Reproduce the records precisely. Every line should be included.
========
At the PET-OMat-S (machine-learned potential) level, ordered Hf0.25Zr0.75O2 (P-4m2) (+1.5% biaxial strain in the (001) plane, other dimensions held) shows a strain energy of 8.807 meV atom⁻¹ and a mean in-plane stress σ∥ (positive = tensile) of 7.897 GPa.
At the GFN1-xTB (tight binding) level, ordered Ge0.5Si2.5N4 (I-4) (+3% biaxial strain in the (110) plane, other dimensions held) shows an electron band mass of 0.80 m₀.
According to GFN1-xTB (tight binding), ordered Ge0.2Si0.8C (I-4m2) has a modulus of rigidity (Hill average) of 131.7 GPa, a modulus of elasticity (Hill average) of 323.1 GPa, an elastic tensor component C11 of 396.5 GPa, an elastic tensor component C12 of 57.41 GPa and an elastic tensor component C13 of 136.0 GPa.
According to HSE06@PBE, Sn3CdO4 (P4mm) has a calculated bandgap of 0.95 eV.
According to GGA-PBE, LiAuB2C2 (P-3m1) has an electronic DOS in a window of about ±0.2 eV centered on the Fermi energy of 0.270 states/eV per atom.
At the HSE06@PBE level, CdPbS2 (R3m) (on the lattice of PbCdSe2) shows a calculated bandgap of 2.12 eV.
At the GGA-PBE level, ordered AlP0.5As0.5 (R3m) shows a bulk elastic modulus of 75 GPa.
According to GGA-PBE, Mg2CdAsCl3 (P4/mmm) has a cell volume per atom of 22.9 A^3/atom.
========
■ RESULT BELOW
At the PET-OMat-S (machine-learned potential) level, ordered Hf0.25Zr0.75O2 (P-4m2) (+1.5% biaxial strain in the (001) plane, other dimensions held) shows a strain energy of 8.807 meV atom⁻¹ and a mean in-plane stress σ∥ (positive = tensile) of 7.897 GPa.
At the GFN1-xTB (tight binding) level, ordered Ge0.5Si2.5N4 (I-4) (+3% biaxial strain in the (110) plane, other dimensions held) shows an electron band mass of 0.80 m₀.
According to GFN1-xTB (tight binding), ordered Ge0.2Si0.8C (I-4m2) has a modulus of rigidity (Hill average) of 131.7 GPa, a modulus of elasticity (Hill average) of 323.1 GPa, an elastic tensor component C11 of 396.5 GPa, an elastic tensor component C12 of 57.41 GPa and an elastic tensor component C13 of 136.0 GPa.
According to HSE06@PBE, Sn3CdO4 (P4mm) has a calculated bandgap of 0.95 eV.
According to GGA-PBE, LiAuB2C2 (P-3m1) has an electronic DOS in a window of about ±0.2 eV centered on the Fermi energy of 0.270 states/eV per atom.
At the HSE06@PBE level, CdPbS2 (R3m) (on the lattice of PbCdSe2) shows a calculated bandgap of 2.12 eV.
At the GGA-PBE level, ordered AlP0.5As0.5 (R3m) shows a bulk elastic modulus of 75 GPa.
According to GGA-PBE, Mg2CdAsCl3 (P4/mmm) has a cell volume per atom of 22.9 A^3/atom.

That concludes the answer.